--- The problem ---
From the entries below, reproduce exactly the line containing "limit) of -32.8.", the line containing "limit) of -15.7.", and every line in between, with nothing added.

----

First-principles data

Calculations on the gas-phase ligand exchange BCl3 + Al(N(CH3)2)3 → BCl2N(CH3)2 + Al(N(CH3)2)2Cl with transition-state theory with Eckart tunneling on ωB97M-V//ωB97X-D3(BJ) (remark: not checked against measurements; in ωB97M-V at 300 °C it's limited by collisions, so only an upper bound; overstated, as the saddle lies below the reactants; the pair may be trapped as a complex) yield a log10 of the rate constant in cm³ molecule⁻¹ s⁻¹ (100 °C, high-pressure limit) of -9.6, a log10 of the rate constant in cm³ molecule⁻¹ s⁻¹ (200 °C, high-pressure limit) of -9.5, a log10 of the rate constant in cm³ molecule⁻¹ s⁻¹ (300 °C, high-pressure limit) of -9.5 and a log10 of the rate constant in cm³ molecule⁻¹ s⁻¹ (400 °C, high-pressure limit) of -9.4.
With transition-state theory with Eckart tunneling on r²SCAN-D4//ωB97X-D3(BJ), we obtain for the gas-phase abstraction IrCl3 + SiH3 → IrCl2 + SiH3Cl (remark: not checked against measurements; in ωB97M-V at 300 °C it's limited by collisions, so only an upper bound; overstated, as the saddle lies below the reactants; strong spin-orbit coupling is left out) a log10 of the rate constant in cm³ molecule⁻¹ s⁻¹ (100 °C, high-pressure limit) of -9.4, a log10 of the rate constant in cm³ molecule⁻¹ s⁻¹ (200 °C, high-pressure limit) of -9.3, a log10 of the rate constant in cm³ molecule⁻¹ s⁻¹ (300 °C, high-pressure limit) of -9.3 and a log10 of the rate constant in cm³ molecule⁻¹ s⁻¹ (400 °C, high-pressure limit) of -9.3.
With transition-state theory with Eckart tunneling on r²SCAN-D4//ωB97X-D3(BJ), we obtain for the gas-phase reaction WF6 + Si(CH3)(OSiH3)3 → W(CH3)F5 + SiF(OSiH3)3 (second reactant: a molecular model of a methyl; surface modeled: a low-k organosilicate) (remark: not checked against measurements) a log10 of the rate constant in cm³ molecule⁻¹ s⁻¹ (100 °C, high-pressure limit) of -46.2, a log10 of the rate constant in cm³ molecule⁻¹ s⁻¹ (200 °C, high-pressure limit) of -39.9, a log10 of the rate constant in cm³ molecule⁻¹ s⁻¹ (300 °C, high-pressure limit) of -35.7 and a log10 of the rate constant in cm³ molecule⁻¹ s⁻¹ (400 °C, high-pressure limit) of -32.8.
With transition-state theory with Eckart tunneling on PW6B95-D3(BJ)//ωB97X-D3(BJ), we obtain for the gas-phase abstraction pathway from SiH3Cl + H to SiH3 + HCl (remark: a lower saddle may exist) a log10 of the rate constant in cm³ molecule⁻¹ s⁻¹ (100 °C, high-pressure limit) of -20.3, a log10 of the rate constant in cm³ molecule⁻¹ s⁻¹ (200 °C, high-pressure limit) of -18.2, a log10 of the rate constant in cm³ molecule⁻¹ s⁻¹ (300 °C, high-pressure limit) of -16.8 and a log10 of the rate constant in cm³ molecule⁻¹ s⁻¹ (400 °C, high-pressure limit) of -15.7.
Calculations on the gas-phase addition pathway from MoOCl4 + NH3 to Mo(NH2)(OH)Cl4 with transition-state theory with Eckart tunneling on r²SCAN-D4//ωB97X-D3(BJ) (remark: not checked against measurements; may be far slower at low pressure) yield a log10 of the rate constant in cm³ molecule⁻¹ s⁻¹ (100 °C, high-pressure limit) of -32.1, a log10 of the rate constant in cm³ molecule⁻¹ s⁻¹ (200 °C, high-pressure limit) of -28.2, a log10 of the rate constant in cm³ molecule⁻¹ s⁻¹ (300 °C, high-pressure limit) of -25.5 and a log10 of the rate constant in cm³ molecule⁻¹ s⁻¹ (400 °C, high-pressure limit) of -23.7.
With transition-state theory with Eckart tunneling on ωB97M-V//ωB97X-D3(BJ) (ωB97X-V for some structures), we obtain for the gas-phase oxidative addition MoCp(CO)(NO) + NH3 → MoH(NH2)Cp(CO)(NO) (remark: this method missed its lab check on rates; may be far slower at low pressure; the pair may be trapped as a complex) a log10 of the rate constant in cm³ molecule⁻¹ s⁻¹ (100 °C, high-pressure limit) of -16.0, a log10 of the rate constant in cm³ molecule⁻¹ s⁻¹ (200 °C, high-pressure limit) of -15.5, a log10 of the rate constant in cm³ molecule⁻¹ s⁻¹ (300 °C, high-pressure limit) of -15.1 and a log10 of the rate constant in cm³ molecule⁻¹ s⁻¹ (400 °C, high-pressure limit) of -14.8.
With transition-state theory with Eckart tunneling on r²SCAN-D4//ωB97X-D3(BJ), we obtain for the gas-phase abstraction Ir(EtCp)(chd) + H → Ir(cyclo[CH2CHCHCHCHCH])(EtCp) + H2 (chd: 1,3-cyclohexadiene) (remark: not checked against measurements) a log10 of the rate constant in cm³ molecule⁻¹ s⁻¹ (100 °C, high-pressure limit) of -9.5, a log10 of the rate constant in cm³ molecule⁻¹ s⁻¹ (200 °C, high-pressure limit) of -9.8, a log10 of the rate constant in cm³ molecule⁻¹ s⁻¹ (300 °C, high-pressure limit) of -9.9 and a log10 of the rate constant in cm³ molecule⁻¹ s⁻¹ (400 °C, high-pressure limit) of -10.0.
With transition-state theory with Eckart tunneling on PW6B95-D3(BJ)//ωB97X-D3(BJ), we obtain for the gas-phase oxidative addition Ru(C2H5)Cp(CO) + H2 → RuH2(C2H5)Cp(CO) (remark: the same calculation in ωB97M-V missed its lab check on rates; part of the path wasn't followed, so the barrier may be higher; a lower saddle may exist; one step's saddle wasn't found in DFT; may be far slower at low pressure) a log10 of the rate constant in cm³ molecule⁻¹ s⁻¹ (100 °C, high-pressure limit) of -18.7, a log10 of the rate constant in cm³ molecule⁻¹ s⁻¹ (200 °C, high-pressure limit) of -16.8, a log10 of the rate constant in cm³ molecule⁻¹ s⁻¹ (300 °C, high-pressure limit) of -15.6 and a log10 of the rate constant in cm³ molecule⁻¹ s⁻¹ (400 °C, high-pressure limit) of -14.7.
With transition-state theory with Eckart tunneling on PW6B95-D3(BJ)//ωB97X-D3(BJ), we obtain for the gas-phase reaction Si(CH3)3(OCH3) + SiH3OH → Si(CH3)3(OSiH3) + CH3OH (second reactant: a molecular model of a lone silanol, in its smallest model; surface modeled: silica) (remark: not checked against measurements) a log10 of the rate constant in cm³ molecule⁻¹ s⁻¹ (100 °C, high-pressure limit) of -30.2, a log10 of the rate constant in cm³ molecule⁻¹ s⁻¹ (200 °C, high-pressure limit) of -27.1, a log10 of the rate constant in cm³ molecule⁻¹ s⁻¹ (300 °C, high-pressure limit) of -25.1 and a log10 of the rate constant in cm³ molecule⁻¹ s⁻¹ (400 °C, high-pressure limit) of -23.6.
Calculations on gas-phase silyl group transfer between AlF3 and Si2H6 producing Al(SiH3)F2 and SiH3F with transition-state theory with Eckart tunneling on r²SCAN-D4//ωB97X-D3(BJ) (remark: not checked against measurements) yield a log10 of the rate constant in cm³ molecule⁻¹ s⁻¹ (100 °C, high-pressure limit) of -22.9, a log10 of the rate constant in cm³ molecule⁻¹ s⁻¹ (200 °C, high-pressure limit) of -21.0, a log10 of the rate constant in cm³ molecule⁻¹ s⁻¹ (300 °C, high-pressure limit) of -19.7 and a log10 of the rate constant in cm³ molecule⁻¹ s⁻¹ (400 °C, high-pressure limit) of -18.8.
With transition-state theory with Eckart tunneling on PW6B95-D3(BJ)//ωB97X-D3(BJ), we obtain for the gas-phase reaction Ru(tmm)(CO)2 + Si(OOH)(OSiH3)3 → RuH(OOSi(OSiH3)3)(tmm)(CO)2 (second reactant: a molecular model of a hydroperoxide; surface modeled: silica; tmm: trimethylenemethane) (remark: not checked against measurements; the pair has a much lower bound form, so the molecule may stay on the site instead) a log10 of the rate constant in cm³ molecule⁻¹ s⁻¹ (100 °C, high-pressure limit) of -25.0, a log10 of the rate constant in cm³ molecule⁻¹ s⁻¹ (200 °C, high-pressure limit) of -23.4, a log10 of the rate constant in cm³ molecule⁻¹ s⁻¹ (300 °C, high-pressure limit) of -22.3 and a log10 of the rate constant in cm³ molecule⁻¹ s⁻¹ (400 °C, high-pressure limit) of -21.5.
With transition-state theory with Eckart tunneling on PW6B95-D3(BJ)//ωB97X-D3(BJ), we obtain for the gas-phase protolysis Rh(C2H4)2(acac) + HCOOH → Rh(C2H4)2(HCOO) + Hacac (Hacac: acetylacetone (enol), acac: acetylacetonate) (remark: the same calculation in ωB97M-V missed its lab check on rates) a log10 of the rate constant in cm³ molecule⁻¹ s⁻¹ (100 °C, high-pressure limit) of -14.9, a log10 of the rate constant in cm³ molecule⁻¹ s⁻¹ (200 °C, high-pressure limit) of -14.8, a log10 of the rate constant in cm³ molecule⁻¹ s⁻¹ (300 °C, high-pressure limit) of -14.7 and a log10 of the rate constant in cm³ molecule⁻¹ s⁻¹ (400 °C, high-pressure limit) of -14.6.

----

--- Response box ---
With transition-state theory with Eckart tunneling on r²SCAN-D4//ωB97X-D3(BJ), we obtain for the gas-phase reaction WF6 + Si(CH3)(OSiH3)3 → W(CH3)F5 + SiF(OSiH3)3 (second reactant: a molecular model of a methyl; surface modeled: a low-k organosilicate) (remark: not checked against measurements) a log10 of the rate constant in cm³ molecule⁻¹ s⁻¹ (100 °C, high-pressure limit) of -46.2, a log10 of the rate constant in cm³ molecule⁻¹ s⁻¹ (200 °C, high-pressure limit) of -39.9, a log10 of the rate constant in cm³ molecule⁻¹ s⁻¹ (300 °C, high-pressure limit) of -35.7 and a log10 of the rate constant in cm³ molecule⁻¹ s⁻¹ (400 °C, high-pressure limit) of -32.8.
With transition-state theory with Eckart tunneling on PW6B95-D3(BJ)//ωB97X-D3(BJ), we obtain for the gas-phase abstraction pathway from SiH3Cl + H to SiH3 + HCl (remark: a lower saddle may exist) a log10 of the rate constant in cm³ molecule⁻¹ s⁻¹ (100 °C, high-pressure limit) of -20.3, a log10 of the rate constant in cm³ molecule⁻¹ s⁻¹ (200 °C, high-pressure limit) of -18.2, a log10 of the rate constant in cm³ molecule⁻¹ s⁻¹ (300 °C, high-pressure limit) of -16.8 and a log10 of the rate constant in cm³ molecule⁻¹ s⁻¹ (400 °C, high-pressure limit) of -15.7.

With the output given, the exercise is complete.